### WHAT THE EXERCISE ASKS
Every line of the material that holds "structures" should be counted; give the number and nothing more.

### RECORDS SHOWN
Relaxed structures from a DFT study of the ligand transfer F* + Hacac → acac* + HF, which hands acac to a top Ga atom (originally bonded to 5 F) on GaF3(01-12) at its fivefold site

They can include metastable forms and reference structures, such as a clean host or a free molecule. Learned potentials proposed many of the starting structures, and made any amorphous part.

A slab (C5F144Ga48H8O2), relaxed in r2SCAN+rVV10 with the first 56 atoms held:
207
Lattice="14.2072 0 0 0.9766 14.1736 0 0 0 27.5" pbc="T T F"
F 6.819 0.623 6
F 13.922 0.623 6
F 3.511 4.167 6.001
F 10.614 4.166 6
F 7.306 7.71 6
F 14.411 7.71 6
F 3.999 11.253 6
F 11.103 11.253 6
F 2.131 0.551 7.268
F 9.235 0.551 7.268
F 4.355 1.89 7.332
F 11.459 1.89 7.331
F 5.927 4.095 7.269
F 13.031 4.095 7.268
F 1.047 5.433 7.332
F 8.151 5.433 7.331
F 2.62 7.638 7.269
F 9.723 7.638 7.268
F 4.843 8.977 7.332
F 11.947 8.977 7.331
F 6.415 11.182 7.269
F 13.519 11.181 7.269
F 1.536 12.52 7.332
F 8.639 12.52 7.331
Ga 0.254 0.226 7.605
Ga 7.357 0.226 7.605
Ga 4.05 3.77 7.606
Ga 11.153 3.77 7.605
Ga 0.742 7.313 7.606
Ga 7.846 7.313 7.605
Ga 4.538 10.857 7.605
Ga 11.642 10.857 7.605
Ga 3.792 0.278 8.02
Ga 10.896 0.278 8.02
Ga 0.484 3.821 8.02
Ga 7.588 3.821 8.02
Ga 4.28 7.365 8.02
Ga 11.384 7.365 8.02
Ga 0.973 10.908 8.02
Ga 8.076 10.908 8.02
F 7.137 2.047 8.249
F 14.241 2.047 8.249
F 2.252 3.317 8.225
F 9.355 3.317 8.225
F 3.829 5.591 8.25
F 10.933 5.591 8.249
F 6.048 6.86 8.226
F 13.151 6.86 8.225
F 7.626 9.134 8.249
F 14.729 9.134 8.25
F 2.74 10.403 8.225
F 9.844 10.403 8.225
F 4.318 12.678 8.249
F 11.421 12.678 8.249
F 6.536 13.947 8.225
F 13.639 13.947 8.225
F 4.579 3.438 9.459
F 11.672 3.446 9.466
F 1.229 7.023 9.51
F 8.375 6.99 9.462
F 5.065 10.535 9.462
F 12.161 10.537 9.467
F 1.752 14.069 9.46
F 8.856 14.078 9.466
F 3.417 0.878 9.71
F 10.518 0.88 9.71
F 7.221 4.423 9.711
F 14.308 4.415 9.706
F 3.919 7.971 9.708
F 11.029 7.971 9.712
F 7.702 11.513 9.709
F 14.8 11.5 9.711
F 2.464 4.412 10.848
F 6.268 7.977 10.846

### EXPECTED OUTPUT
2